=== How to complete this task ===
Locate the line containing "Task: estimate the ML-r2SCAN result for Rb2Rh3Te6" in the data below. Reproduce it and every following line up to the end, exactly as given.

=== Task input ===
Learned estimates of DFT results for known or invented materials (not calculations):

Task: estimate the ML-r2SCAN result for Y4GaMg2 [R-3m, #166].
Answer: plasma frequency 2.4 eV

Task: estimate the ML-r²SCAN with HSE06's shift result for amorphous Hf68Ba32 oxide (remark: a learned potential made the glass; this method failed a lab check).
Answer: estimated Tauc gap 5.4 eV

Task: estimate the ML-r2SCAN result for LaFeF6 [Fm-3m].
Answer: shear modulus 28 GPa

Task: estimate the ML model of a learned potential result for melt-quenched amorphous As0.55Te0.45.
Answer: density 5.3 g/cm³

Q: What does ML-r²SCAN+rVV10 give for V2Pd3Te5 (2L) (remark: this method failed a lab check)?
A: The work of separation is 0.41 J/m².

Q: What does ML-r2SCAN give for Sc12PaAlSi4Se4S12 [R3, #146]?
A: The plasma frequency is 1.0 eV.

Q: What does ML-r2SCAN give for SnPO3F [P21/c, #14]?
A: The mean linear thermal expansion at 300 K is 17 ppm/K.

Q: What does ML-r²SCAN+rVV10 give for a PdTa3S6(11-22) slab [P63/mcm, #193]?
A: The surface energy is 1.2 J/m².

Q: What does ML-r2SCAN give for a-SiO2/(Dy,Nd)O_x/a-HfO2 (Dy:Nd = 50:50 in the interlayer) (remark: a learned potential made the glass; this method failed a lab check; the HfO2 is largely crystalline)?
A: The threshold shift is -0.49 V.

Task: estimate the ML-r2SCAN result for Rb2Rh3Te6 [C2/m, #12].
Answer: resistivity at 300 K 232 μΩ cm

Task: estimate the ML-r²SCAN and r²SCAN+rVV10 result for RbSbSe2 [C2/c, #15].
Answer: electronic permittivity 5.8

Task: estimate the ML-r²SCAN with HSE06 band edges result for ScPd on GaAs(110) (remark: this method failed a lab check).
Answer: electron barrier 0.4 eV

Q: What does ML-RPBE give for a Ga2AsS(112) slab [P4/mmm, #123]?
A: The adsorption energy of OH by RPBE is 0.0 eV.

Task: estimate the ML-r2SCAN result for Ag24Se8BrF7 [R3, #146].
Answer: energy of formation -0.5 eV per atom

Q: What does ML-r²SCAN with hybrid band edges give for amorphous Ti0.7In0.3O1.59N0.18 on GaN (remark: a learned potential made the glass; this method failed a lab check)?
A: The electron barrier is 0.3 eV.

Q: What does ML-r2SCAN give for Cs4ZnSb2Si20 [P42/mmc, #131] (temperature: 300)?
A: The mean lattice thermal conductivity with one isotope of each element at 300 K by the Boltzmann equation in r2SCAN is 5 W/(m K).

Q: What does ML-r²SCAN+rVV10 with HSE06 band edges give for a ZnSe(110) (F-43m)/ZnGeP2(110) (I-42d) junction?
A: The valence offset (film less substrate) is -0.6 eV.

Task: estimate the ML-HSE06 result for Ga5S6 [P-3, #147].
Answer: estimated band gap 2.4 eV

Task: estimate the ML-r2SCAN result for the (100) surface of Ag3Zr2F14 [C2/m].
Answer: ionization potential 8.4 eV

Q: What does ML-r²SCAN with HSE06 band edges give for a missing sulfur atom (v_S) in RhSbS [P213, #198] (remark: further charges may be stable)?
A: The transition level above valence band (+1/0) is 0.5 eV.

Task: estimate the ML-r2SCAN result for NbN on 6H-SiC(000-1).
Answer: interface energy -0.1 J/m²

Task: estimate the ML-HSE06 result for Ge on Al's site in AlN [P63mc] (remark: further charges may be stable).
Answer: transition level above valence band (+1/0) 4.8 eV

Q: What does ML-r2SCAN give for a neutral O vacancy in LaVO4 [Cmcm] (O-rich)?
A: The defect formation energy is 5.3 eV.

Task: estimate the ML-r²SCAN+rVV10 result for MoC(10-10) (P-6m2) on ScPt3(110) (Pm-3m) (remark: this method failed a lab check).
Answer: work of separation 4.4 J/m²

=== Your solution ===
Task: estimate the ML-r2SCAN result for Rb2Rh3Te6 [C2/m, #12].
Answer: resistivity at 300 K 232 μΩ cm

Task: estimate the ML-r²SCAN and r²SCAN+rVV10 result for RbSbSe2 [C2/c, #15].
Answer: electronic permittivity 5.8

Task: estimate the ML-r²SCAN with HSE06 band edges result for ScPd on GaAs(110) (remark: this method failed a lab check).
Answer: electron barrier 0.4 eV

Q: What does ML-RPBE give for a Ga2AsS(112) slab [P4/mmm, #123]?
A: The adsorption energy of OH by RPBE is 0.0 eV.

Task: estimate the ML-r2SCAN result for Ag24Se8BrF7 [R3, #146].
Answer: energy of formation -0.5 eV per atom

Q: What does ML-r²SCAN with hybrid band edges give for amorphous Ti0.7In0.3O1.59N0.18 on GaN (remark: a learned potential made the glass; this method failed a lab check)?
A: The electron barrier is 0.3 eV.

Q: What does ML-r2SCAN give for Cs4ZnSb2Si20 [P42/mmc, #131] (temperature: 300)?
A: The mean lattice thermal conductivity with one isotope of each element at 300 K by the Boltzmann equation in r2SCAN is 5 W/(m K).

Q: What does ML-r²SCAN+rVV10 with HSE06 band edges give for a ZnSe(110) (F-43m)/ZnGeP2(110) (I-42d) junction?
A: The valence offset (film less substrate) is -0.6 eV.

Task: estimate the ML-HSE06 result for Ga5S6 [P-3, #147].
Answer: estimated band gap 2.4 eV

Task: estimate the ML-r2SCAN result for the (100) surface of Ag3Zr2F14 [C2/m].
Answer: ionization potential 8.4 eV

Q: What does ML-r²SCAN with HSE06 band edges give for a missing sulfur atom (v_S) in RhSbS [P213, #198] (remark: further charges may be stable)?
A: The transition level above valence band (+1/0) is 0.5 eV.

Task: estimate the ML-r2SCAN result for NbN on 6H-SiC(000-1).
Answer: interface energy -0.1 J/m²

Task: estimate the ML-HSE06 result for Ge on Al's site in AlN [P63mc] (remark: further charges may be stable).
Answer: transition level above valence band (+1/0) 4.8 eV

Q: What does ML-r2SCAN give for a neutral O vacancy in LaVO4 [Cmcm] (O-rich)?
A: The defect formation energy is 5.3 eV.

Task: estimate the ML-r²SCAN+rVV10 result for MoC(10-10) (P-6m2) on ScPt3(110) (Pm-3m) (remark: this method failed a lab check).
Answer: work of separation 4.4 J/m²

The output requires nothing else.